Work instructions
Every line below must be reproduced exactly. Copy them all.

BEGIN Data provided

Simulation summary

Q: What does DFT (r2SCAN) give for SmRu3B2 (space group P6/mmm, #191)?
A: The heat of formation is -0.48 eV atom⁻¹.

Q: What does DFT (r2SCAN) give for Na6O(PO4)Cl (space group F-43m, #216)?
A: The heat of formation is -2.07 eV atom⁻¹.

Q: What does DFT (r2SCAN) give for NaCuMgS2 (space group P2/c, #13)?
A: The heat of formation is -1.09 eV atom⁻¹.

Q: What does DFT (r2SCAN) give for Nb3S5 (space group P1, #1)?
A: The heat of formation is -1.31 eV atom⁻¹.

Task: estimate the DFT (r2SCAN) result for Bi2PdZrO6 (space group C2, #5).
Answer: heat of formation -1.78 eV atom⁻¹

Task: estimate the DFT (r2SCAN) result for Eu2(SO4)3 (space group R-3c).
Answer: heat of formation -2.09 eV atom⁻¹

Q: What does DFT (r2SCAN) give for Li6CdF12 (space group R-3, #148)?
A: The heat of formation is -2.27 eV atom⁻¹.

Task: estimate the DFT (r2SCAN) result for Y2Sc2CSb2 (space group I4/mmm, #139).
Answer: heat of formation -1.10 eV atom⁻¹

Q: What does DFT (r2SCAN) give for MnGeO (space group Pmn2_1, #31)?
A: The heat of formation is -1.00 eV atom⁻¹.

Task: estimate the r2SCAN+rVV10 result for C16H13NO3S (space group P-1).
Answer: heat of formation -0.14 eV atom⁻¹

Q: What does DFT (r2SCAN) give for HfTa2Ga2 (space group P4/mbm, #127)?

END Data provided

Output for this task
Simulation summary

Q: What does DFT (r2SCAN) give for SmRu3B2 (space group P6/mmm, #191)?
A: The heat of formation is -0.48 eV atom⁻¹.

Q: What does DFT (r2SCAN) give for Na6O(PO4)Cl (space group F-43m, #216)?
A: The heat of formation is -2.07 eV atom⁻¹.

Q: What does DFT (r2SCAN) give for NaCuMgS2 (space group P2/c, #13)?
A: The heat of formation is -1.09 eV atom⁻¹.

Q: What does DFT (r2SCAN) give for Nb3S5 (space group P1, #1)?
A: The heat of formation is -1.31 eV atom⁻¹.

Task: estimate the DFT (r2SCAN) result for Bi2PdZrO6 (space group C2, #5).
Answer: heat of formation -1.78 eV atom⁻¹

Task: estimate the DFT (r2SCAN) result for Eu2(SO4)3 (space group R-3c).
Answer: heat of formation -2.09 eV atom⁻¹

Q: What does DFT (r2SCAN) give for Li6CdF12 (space group R-3, #148)?
A: The heat of formation is -2.27 eV atom⁻¹.

Task: estimate the DFT (r2SCAN) result for Y2Sc2CSb2 (space group I4/mmm, #139).
Answer: heat of formation -1.10 eV atom⁻¹

Q: What does DFT (r2SCAN) give for MnGeO (space group Pmn2_1, #31)?
A: The heat of formation is -1.00 eV atom⁻¹.

Task: estimate the r2SCAN+rVV10 result for C16H13NO3S (space group P-1).
Answer: heat of formation -0.14 eV atom⁻¹

Q: What does DFT (r2SCAN) give for HfTa2Ga2 (space group P4/mbm, #127)?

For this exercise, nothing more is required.